**PROBLEM**. The output is the lines below from the one with "Computed values" through the one with "4. rhombohedral BaSr2Sc4O9", both included, printed exactly and with no other line.

**TASK INPUTS**.
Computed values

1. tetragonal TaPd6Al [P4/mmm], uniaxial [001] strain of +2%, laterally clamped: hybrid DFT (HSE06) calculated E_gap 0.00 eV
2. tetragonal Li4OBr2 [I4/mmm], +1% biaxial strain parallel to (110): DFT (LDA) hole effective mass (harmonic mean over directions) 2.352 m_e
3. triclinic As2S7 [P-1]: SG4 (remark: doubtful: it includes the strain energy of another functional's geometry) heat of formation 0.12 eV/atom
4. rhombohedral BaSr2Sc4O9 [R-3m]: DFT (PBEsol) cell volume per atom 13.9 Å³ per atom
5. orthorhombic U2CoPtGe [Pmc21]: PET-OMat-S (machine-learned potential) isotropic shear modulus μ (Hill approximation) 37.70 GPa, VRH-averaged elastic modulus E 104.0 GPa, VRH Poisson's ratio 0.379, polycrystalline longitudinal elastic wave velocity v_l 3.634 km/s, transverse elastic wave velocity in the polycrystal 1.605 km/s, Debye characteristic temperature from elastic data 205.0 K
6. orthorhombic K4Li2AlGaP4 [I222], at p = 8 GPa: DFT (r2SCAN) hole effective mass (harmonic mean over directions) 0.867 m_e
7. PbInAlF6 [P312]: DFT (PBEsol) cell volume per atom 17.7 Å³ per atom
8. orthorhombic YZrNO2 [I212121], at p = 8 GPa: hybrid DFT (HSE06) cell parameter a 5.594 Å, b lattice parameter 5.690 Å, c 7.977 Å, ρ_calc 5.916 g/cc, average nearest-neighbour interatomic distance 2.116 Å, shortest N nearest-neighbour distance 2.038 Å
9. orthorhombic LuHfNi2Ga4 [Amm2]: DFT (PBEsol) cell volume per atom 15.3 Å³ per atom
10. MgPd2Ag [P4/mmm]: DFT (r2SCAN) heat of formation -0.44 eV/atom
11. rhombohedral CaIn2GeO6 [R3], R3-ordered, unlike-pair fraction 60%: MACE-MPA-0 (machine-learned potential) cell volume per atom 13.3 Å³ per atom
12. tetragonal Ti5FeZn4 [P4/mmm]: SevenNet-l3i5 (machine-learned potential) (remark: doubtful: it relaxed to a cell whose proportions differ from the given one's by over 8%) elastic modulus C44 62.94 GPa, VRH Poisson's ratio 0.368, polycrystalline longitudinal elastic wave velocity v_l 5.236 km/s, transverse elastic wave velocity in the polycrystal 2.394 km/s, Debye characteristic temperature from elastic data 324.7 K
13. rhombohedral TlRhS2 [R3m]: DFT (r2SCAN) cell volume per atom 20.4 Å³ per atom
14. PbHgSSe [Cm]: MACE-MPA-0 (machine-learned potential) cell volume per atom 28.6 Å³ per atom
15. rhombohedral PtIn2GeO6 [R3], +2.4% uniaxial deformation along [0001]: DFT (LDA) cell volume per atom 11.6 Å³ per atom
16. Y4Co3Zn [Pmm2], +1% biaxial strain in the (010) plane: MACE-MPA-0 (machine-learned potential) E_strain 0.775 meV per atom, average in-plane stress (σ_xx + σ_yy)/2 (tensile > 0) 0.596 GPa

==

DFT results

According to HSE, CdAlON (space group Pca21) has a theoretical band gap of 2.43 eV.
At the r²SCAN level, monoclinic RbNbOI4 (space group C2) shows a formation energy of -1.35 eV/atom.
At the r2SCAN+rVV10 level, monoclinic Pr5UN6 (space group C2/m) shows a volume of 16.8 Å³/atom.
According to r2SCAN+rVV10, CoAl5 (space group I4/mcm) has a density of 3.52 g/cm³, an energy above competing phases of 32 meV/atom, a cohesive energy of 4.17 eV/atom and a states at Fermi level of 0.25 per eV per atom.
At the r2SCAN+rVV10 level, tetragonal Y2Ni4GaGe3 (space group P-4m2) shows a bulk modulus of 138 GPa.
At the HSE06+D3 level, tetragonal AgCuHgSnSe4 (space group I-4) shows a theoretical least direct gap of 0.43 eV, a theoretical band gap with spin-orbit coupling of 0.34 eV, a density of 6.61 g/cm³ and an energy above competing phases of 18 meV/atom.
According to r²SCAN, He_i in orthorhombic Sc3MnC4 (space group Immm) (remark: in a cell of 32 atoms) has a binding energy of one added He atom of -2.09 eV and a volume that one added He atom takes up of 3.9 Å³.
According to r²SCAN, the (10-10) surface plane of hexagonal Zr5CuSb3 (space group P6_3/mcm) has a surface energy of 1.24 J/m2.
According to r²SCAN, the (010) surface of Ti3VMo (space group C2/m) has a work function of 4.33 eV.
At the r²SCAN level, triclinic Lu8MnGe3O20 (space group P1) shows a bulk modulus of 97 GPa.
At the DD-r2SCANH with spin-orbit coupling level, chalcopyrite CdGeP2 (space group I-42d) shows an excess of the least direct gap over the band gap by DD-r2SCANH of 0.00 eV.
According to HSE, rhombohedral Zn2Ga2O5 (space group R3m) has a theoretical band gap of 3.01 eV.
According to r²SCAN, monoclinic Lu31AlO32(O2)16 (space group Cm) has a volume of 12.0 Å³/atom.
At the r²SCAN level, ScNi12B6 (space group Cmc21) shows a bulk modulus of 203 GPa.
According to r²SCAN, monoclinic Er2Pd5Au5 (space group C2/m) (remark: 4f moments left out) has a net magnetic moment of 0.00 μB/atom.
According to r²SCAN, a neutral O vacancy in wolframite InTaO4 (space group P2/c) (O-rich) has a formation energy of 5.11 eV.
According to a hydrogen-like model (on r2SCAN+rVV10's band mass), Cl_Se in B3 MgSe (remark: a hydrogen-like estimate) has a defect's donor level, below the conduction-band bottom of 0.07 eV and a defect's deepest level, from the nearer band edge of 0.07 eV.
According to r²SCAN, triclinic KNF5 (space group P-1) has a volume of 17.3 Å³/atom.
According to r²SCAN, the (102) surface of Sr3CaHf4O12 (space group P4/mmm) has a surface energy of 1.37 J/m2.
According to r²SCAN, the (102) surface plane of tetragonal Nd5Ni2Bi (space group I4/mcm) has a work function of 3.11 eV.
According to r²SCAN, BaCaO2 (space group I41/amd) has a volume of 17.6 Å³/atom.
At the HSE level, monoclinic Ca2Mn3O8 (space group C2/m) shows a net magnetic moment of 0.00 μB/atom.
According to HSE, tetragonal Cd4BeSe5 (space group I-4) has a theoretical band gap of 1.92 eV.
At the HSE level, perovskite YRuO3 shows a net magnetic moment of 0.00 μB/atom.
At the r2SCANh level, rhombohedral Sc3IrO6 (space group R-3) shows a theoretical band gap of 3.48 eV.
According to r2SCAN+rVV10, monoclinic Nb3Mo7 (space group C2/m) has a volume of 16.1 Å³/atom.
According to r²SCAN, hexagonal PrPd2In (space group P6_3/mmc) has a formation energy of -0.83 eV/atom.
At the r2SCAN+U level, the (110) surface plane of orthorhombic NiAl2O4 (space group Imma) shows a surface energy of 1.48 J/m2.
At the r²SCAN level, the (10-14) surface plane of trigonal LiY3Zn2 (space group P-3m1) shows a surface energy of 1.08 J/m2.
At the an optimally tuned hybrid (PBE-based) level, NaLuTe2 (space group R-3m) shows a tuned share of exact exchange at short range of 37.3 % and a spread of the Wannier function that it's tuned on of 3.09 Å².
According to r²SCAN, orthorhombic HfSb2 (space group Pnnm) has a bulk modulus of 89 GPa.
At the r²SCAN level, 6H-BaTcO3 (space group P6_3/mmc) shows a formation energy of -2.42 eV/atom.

--

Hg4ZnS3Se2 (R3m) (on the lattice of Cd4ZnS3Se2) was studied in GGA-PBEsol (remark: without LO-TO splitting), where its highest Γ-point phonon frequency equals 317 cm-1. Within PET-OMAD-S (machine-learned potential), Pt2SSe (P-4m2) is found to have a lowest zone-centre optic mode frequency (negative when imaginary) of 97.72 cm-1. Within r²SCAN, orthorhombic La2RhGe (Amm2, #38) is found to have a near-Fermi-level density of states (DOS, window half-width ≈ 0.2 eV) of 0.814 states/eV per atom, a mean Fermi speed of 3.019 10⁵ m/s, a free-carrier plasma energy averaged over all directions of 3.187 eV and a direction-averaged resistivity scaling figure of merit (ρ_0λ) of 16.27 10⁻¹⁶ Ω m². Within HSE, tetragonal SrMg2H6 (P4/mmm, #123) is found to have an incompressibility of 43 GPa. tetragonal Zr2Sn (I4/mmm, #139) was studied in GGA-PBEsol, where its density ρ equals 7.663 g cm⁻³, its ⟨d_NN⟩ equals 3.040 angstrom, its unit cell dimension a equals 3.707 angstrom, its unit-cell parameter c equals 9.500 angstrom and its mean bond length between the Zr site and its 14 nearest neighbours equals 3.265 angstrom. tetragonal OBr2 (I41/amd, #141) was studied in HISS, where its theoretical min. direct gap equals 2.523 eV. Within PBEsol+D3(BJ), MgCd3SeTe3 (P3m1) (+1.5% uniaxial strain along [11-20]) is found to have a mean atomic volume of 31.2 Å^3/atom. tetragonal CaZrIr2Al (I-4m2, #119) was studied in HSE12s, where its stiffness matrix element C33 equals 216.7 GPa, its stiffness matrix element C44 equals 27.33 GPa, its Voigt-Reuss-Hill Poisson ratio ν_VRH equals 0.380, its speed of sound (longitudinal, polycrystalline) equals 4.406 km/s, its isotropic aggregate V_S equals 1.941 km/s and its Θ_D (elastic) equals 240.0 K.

**ANSWER TO THIS TASK**.
Computed values

1. tetragonal TaPd6Al [P4/mmm], uniaxial [001] strain of +2%, laterally clamped: hybrid DFT (HSE06) calculated E_gap 0.00 eV
2. tetragonal Li4OBr2 [I4/mmm], +1% biaxial strain parallel to (110): DFT (LDA) hole effective mass (harmonic mean over directions) 2.352 m_e
3. triclinic As2S7 [P-1]: SG4 (remark: doubtful: it includes the strain energy of another functional's geometry) heat of formation 0.12 eV/atom
4. rhombohedral BaSr2Sc4O9 [R-3m]: DFT (PBEsol) cell volume per atom 13.9 Å³ per atom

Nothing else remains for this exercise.